## EXERCISE
Copy out, exactly, the first line of the entries below and every line after it through the one containing "[ML-r2SCAN+rVV10] LaGa2 (10-11)".

EXERCISE MATERIAL below:

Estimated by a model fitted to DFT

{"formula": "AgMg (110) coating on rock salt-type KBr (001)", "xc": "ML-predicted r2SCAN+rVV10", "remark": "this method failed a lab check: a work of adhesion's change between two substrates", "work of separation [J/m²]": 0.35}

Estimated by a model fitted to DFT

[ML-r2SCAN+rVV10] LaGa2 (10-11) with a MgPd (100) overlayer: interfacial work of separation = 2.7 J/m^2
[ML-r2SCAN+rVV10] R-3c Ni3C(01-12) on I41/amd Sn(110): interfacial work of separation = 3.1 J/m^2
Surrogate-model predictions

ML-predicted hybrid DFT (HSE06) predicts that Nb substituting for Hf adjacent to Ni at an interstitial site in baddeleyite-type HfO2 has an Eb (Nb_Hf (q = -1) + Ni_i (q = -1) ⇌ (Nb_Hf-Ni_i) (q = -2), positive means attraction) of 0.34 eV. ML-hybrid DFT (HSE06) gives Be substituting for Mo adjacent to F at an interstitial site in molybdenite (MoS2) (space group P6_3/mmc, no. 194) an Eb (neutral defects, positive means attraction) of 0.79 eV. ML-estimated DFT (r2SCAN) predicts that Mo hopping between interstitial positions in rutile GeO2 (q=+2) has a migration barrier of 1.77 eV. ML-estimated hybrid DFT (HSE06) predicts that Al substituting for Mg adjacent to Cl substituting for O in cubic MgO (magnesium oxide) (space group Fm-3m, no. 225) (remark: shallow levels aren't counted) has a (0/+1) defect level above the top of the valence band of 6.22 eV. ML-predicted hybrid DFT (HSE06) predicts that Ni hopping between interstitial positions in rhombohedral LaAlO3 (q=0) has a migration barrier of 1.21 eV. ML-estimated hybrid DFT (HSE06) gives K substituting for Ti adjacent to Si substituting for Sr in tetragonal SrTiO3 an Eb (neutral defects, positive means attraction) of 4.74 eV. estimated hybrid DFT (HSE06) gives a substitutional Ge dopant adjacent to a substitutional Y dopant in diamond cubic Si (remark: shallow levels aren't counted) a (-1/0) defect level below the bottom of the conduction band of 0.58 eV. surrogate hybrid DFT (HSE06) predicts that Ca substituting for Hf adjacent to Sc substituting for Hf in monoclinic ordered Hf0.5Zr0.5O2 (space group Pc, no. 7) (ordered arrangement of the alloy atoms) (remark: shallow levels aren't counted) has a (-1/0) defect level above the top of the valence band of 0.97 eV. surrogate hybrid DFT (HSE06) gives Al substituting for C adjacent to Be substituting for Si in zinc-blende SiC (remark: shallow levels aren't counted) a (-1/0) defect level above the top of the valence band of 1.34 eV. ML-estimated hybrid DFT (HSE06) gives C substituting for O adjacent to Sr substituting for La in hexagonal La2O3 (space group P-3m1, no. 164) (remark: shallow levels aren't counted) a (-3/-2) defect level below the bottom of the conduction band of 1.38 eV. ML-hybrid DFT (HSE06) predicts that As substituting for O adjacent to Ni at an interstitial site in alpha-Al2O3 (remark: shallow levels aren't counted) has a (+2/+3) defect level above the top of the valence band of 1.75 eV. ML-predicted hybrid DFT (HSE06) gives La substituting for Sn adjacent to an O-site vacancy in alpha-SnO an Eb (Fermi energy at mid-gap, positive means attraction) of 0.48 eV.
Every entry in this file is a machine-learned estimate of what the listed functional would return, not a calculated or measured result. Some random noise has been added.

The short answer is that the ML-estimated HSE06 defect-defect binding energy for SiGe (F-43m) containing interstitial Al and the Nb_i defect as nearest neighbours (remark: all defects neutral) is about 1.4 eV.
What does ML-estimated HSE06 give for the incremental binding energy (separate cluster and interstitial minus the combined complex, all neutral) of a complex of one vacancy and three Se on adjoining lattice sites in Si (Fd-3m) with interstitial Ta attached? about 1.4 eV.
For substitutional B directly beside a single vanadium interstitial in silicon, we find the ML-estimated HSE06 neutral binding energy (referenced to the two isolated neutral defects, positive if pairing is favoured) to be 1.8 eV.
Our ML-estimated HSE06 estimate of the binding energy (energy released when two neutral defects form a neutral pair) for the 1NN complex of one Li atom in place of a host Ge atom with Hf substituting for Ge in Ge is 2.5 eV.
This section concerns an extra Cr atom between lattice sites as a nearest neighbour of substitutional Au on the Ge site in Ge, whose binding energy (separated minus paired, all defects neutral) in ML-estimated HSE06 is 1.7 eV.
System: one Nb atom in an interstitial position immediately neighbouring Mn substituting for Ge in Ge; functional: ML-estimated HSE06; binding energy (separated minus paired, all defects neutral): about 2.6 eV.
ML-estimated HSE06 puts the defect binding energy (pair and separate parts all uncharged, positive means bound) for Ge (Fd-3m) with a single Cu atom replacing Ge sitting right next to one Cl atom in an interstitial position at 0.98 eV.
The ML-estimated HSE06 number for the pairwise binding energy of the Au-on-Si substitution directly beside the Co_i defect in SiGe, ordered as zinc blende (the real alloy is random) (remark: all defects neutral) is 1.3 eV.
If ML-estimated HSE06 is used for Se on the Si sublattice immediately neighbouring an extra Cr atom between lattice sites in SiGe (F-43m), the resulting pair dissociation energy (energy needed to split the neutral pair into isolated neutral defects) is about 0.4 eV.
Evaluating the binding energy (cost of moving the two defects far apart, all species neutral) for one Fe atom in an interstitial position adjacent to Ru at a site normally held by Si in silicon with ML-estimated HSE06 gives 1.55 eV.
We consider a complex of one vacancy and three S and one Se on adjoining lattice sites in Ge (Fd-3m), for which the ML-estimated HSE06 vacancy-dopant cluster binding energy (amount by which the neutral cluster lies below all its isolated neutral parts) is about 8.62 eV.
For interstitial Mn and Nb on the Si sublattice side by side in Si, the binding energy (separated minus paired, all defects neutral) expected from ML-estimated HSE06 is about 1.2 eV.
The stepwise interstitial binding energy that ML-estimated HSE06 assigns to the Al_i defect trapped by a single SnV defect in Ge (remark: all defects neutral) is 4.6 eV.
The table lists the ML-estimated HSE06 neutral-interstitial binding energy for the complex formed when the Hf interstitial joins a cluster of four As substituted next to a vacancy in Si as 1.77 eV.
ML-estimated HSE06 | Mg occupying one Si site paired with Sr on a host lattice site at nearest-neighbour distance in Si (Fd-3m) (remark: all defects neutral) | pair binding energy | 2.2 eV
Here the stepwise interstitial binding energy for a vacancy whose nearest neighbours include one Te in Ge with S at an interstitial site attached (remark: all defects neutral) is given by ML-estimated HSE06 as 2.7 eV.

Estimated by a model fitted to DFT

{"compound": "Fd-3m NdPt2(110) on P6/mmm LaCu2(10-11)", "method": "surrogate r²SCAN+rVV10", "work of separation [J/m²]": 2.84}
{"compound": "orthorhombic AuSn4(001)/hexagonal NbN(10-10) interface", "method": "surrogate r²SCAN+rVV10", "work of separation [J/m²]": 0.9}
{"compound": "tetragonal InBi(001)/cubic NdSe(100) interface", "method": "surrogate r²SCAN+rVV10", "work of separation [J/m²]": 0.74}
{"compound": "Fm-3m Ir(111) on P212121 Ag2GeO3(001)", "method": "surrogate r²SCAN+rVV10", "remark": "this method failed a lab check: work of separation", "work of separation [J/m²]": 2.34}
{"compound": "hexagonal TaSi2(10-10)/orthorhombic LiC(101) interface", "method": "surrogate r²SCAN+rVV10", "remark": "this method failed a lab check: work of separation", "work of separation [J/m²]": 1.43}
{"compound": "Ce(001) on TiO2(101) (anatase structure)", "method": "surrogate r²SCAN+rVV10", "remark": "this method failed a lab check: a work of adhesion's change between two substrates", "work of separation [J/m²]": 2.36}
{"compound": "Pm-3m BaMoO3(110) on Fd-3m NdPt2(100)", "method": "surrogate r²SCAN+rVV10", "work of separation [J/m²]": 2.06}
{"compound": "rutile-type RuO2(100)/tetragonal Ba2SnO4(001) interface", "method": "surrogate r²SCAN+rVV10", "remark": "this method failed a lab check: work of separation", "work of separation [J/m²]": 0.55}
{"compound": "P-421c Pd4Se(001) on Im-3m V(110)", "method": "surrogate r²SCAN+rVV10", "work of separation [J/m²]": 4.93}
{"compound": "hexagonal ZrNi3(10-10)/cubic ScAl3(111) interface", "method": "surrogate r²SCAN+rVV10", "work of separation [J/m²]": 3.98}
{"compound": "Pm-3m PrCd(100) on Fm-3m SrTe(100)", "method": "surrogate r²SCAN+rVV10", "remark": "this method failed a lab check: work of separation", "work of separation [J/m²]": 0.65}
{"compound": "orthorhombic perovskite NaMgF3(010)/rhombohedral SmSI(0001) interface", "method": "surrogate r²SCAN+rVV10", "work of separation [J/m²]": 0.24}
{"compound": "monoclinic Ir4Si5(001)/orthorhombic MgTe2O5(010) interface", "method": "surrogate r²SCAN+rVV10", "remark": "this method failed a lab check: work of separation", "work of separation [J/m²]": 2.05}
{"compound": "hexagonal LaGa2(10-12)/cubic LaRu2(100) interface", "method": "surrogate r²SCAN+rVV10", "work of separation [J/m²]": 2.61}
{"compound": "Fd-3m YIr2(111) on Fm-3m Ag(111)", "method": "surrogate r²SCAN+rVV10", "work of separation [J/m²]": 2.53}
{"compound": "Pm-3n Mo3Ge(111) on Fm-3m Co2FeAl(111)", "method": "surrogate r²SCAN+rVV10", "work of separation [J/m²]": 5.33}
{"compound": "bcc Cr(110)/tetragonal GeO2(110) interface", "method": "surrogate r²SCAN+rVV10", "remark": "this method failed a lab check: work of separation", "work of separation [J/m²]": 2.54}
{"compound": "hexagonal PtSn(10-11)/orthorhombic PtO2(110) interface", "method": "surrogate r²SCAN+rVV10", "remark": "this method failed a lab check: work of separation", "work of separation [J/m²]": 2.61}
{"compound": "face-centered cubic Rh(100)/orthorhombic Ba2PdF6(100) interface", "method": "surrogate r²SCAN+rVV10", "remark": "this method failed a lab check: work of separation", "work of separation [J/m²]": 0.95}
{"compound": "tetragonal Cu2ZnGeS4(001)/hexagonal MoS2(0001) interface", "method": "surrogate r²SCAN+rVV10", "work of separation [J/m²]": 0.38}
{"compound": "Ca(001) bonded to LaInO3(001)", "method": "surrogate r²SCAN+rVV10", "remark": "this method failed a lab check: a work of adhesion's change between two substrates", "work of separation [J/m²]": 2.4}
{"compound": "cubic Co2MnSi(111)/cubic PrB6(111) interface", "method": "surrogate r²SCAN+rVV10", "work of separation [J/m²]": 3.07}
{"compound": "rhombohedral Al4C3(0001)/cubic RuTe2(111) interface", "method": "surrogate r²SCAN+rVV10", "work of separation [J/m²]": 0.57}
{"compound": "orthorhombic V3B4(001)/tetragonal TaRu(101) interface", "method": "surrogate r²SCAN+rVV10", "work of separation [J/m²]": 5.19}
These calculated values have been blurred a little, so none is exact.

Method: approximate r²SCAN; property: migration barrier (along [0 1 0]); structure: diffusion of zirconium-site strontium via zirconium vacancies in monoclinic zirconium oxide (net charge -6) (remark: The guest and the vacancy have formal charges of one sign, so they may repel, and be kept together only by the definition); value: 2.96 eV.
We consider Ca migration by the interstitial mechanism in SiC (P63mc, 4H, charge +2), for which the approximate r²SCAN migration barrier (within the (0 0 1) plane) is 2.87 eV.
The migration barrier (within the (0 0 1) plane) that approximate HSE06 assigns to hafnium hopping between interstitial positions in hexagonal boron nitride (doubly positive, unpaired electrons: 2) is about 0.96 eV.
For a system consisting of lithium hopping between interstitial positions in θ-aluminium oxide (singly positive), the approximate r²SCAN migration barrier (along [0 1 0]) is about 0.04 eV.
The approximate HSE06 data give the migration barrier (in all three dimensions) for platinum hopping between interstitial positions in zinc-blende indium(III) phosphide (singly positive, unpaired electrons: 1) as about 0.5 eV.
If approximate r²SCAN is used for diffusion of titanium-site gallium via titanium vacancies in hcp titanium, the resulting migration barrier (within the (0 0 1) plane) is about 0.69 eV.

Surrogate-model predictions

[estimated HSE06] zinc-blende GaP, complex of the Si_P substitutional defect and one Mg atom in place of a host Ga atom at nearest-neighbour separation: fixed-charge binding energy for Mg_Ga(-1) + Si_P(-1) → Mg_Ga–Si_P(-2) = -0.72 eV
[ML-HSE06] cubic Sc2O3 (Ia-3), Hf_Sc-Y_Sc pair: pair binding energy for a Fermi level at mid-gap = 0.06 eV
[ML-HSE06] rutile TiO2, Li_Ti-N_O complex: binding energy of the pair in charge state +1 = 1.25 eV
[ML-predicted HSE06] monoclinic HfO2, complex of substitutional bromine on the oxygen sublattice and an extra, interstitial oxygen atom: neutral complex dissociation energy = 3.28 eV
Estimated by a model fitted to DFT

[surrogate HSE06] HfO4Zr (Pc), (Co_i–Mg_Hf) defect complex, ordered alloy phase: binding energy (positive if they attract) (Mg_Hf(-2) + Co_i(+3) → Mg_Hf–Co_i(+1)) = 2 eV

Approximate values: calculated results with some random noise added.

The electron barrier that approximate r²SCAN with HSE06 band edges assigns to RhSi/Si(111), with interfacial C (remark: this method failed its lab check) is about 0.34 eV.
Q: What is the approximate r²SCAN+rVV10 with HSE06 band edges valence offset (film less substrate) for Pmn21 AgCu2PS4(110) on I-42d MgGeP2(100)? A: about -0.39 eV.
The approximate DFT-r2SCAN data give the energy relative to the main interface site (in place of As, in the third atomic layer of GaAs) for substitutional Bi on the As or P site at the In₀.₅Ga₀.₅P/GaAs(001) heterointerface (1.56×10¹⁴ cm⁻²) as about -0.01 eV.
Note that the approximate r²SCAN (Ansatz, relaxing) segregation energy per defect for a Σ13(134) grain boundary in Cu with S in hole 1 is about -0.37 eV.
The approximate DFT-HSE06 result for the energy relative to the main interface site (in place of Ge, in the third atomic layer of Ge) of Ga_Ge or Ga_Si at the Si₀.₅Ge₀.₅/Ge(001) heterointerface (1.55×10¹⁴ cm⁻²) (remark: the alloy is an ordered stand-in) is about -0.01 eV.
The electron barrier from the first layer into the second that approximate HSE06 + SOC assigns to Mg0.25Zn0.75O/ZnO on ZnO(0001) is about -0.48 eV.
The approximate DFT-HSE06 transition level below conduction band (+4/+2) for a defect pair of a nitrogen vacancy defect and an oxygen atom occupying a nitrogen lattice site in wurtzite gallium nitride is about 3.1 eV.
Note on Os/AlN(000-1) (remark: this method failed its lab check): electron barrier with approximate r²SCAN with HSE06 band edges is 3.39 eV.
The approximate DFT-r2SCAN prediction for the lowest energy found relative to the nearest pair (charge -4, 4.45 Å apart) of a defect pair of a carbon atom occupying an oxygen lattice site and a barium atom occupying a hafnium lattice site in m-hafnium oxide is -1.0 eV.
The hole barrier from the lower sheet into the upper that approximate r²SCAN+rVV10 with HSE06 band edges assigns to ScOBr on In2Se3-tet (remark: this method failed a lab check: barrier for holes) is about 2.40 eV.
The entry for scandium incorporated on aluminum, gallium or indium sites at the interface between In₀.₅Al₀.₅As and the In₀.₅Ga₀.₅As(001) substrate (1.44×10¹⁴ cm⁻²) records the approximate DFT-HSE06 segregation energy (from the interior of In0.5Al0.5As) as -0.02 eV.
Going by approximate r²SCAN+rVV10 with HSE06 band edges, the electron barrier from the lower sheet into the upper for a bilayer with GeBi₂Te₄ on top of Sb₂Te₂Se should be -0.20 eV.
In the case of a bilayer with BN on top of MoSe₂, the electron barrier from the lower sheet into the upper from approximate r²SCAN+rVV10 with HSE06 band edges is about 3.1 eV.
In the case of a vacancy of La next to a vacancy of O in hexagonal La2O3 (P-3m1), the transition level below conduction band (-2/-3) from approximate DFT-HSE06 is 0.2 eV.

End of EXERCISE MATERIAL.

## SOLUTION TO THE EXERCISE
Estimated by a model fitted to DFT

{"formula": "AgMg (110) coating on rock salt-type KBr (001)", "xc": "ML-predicted r2SCAN+rVV10", "remark": "this method failed a lab check: a work of adhesion's change between two substrates", "work of separation [J/m²]": 0.35}

Estimated by a model fitted to DFT

[ML-r2SCAN+rVV10] LaGa2 (10-11) with a MgPd (100) overlayer: interfacial work of separation = 2.7 J/m^2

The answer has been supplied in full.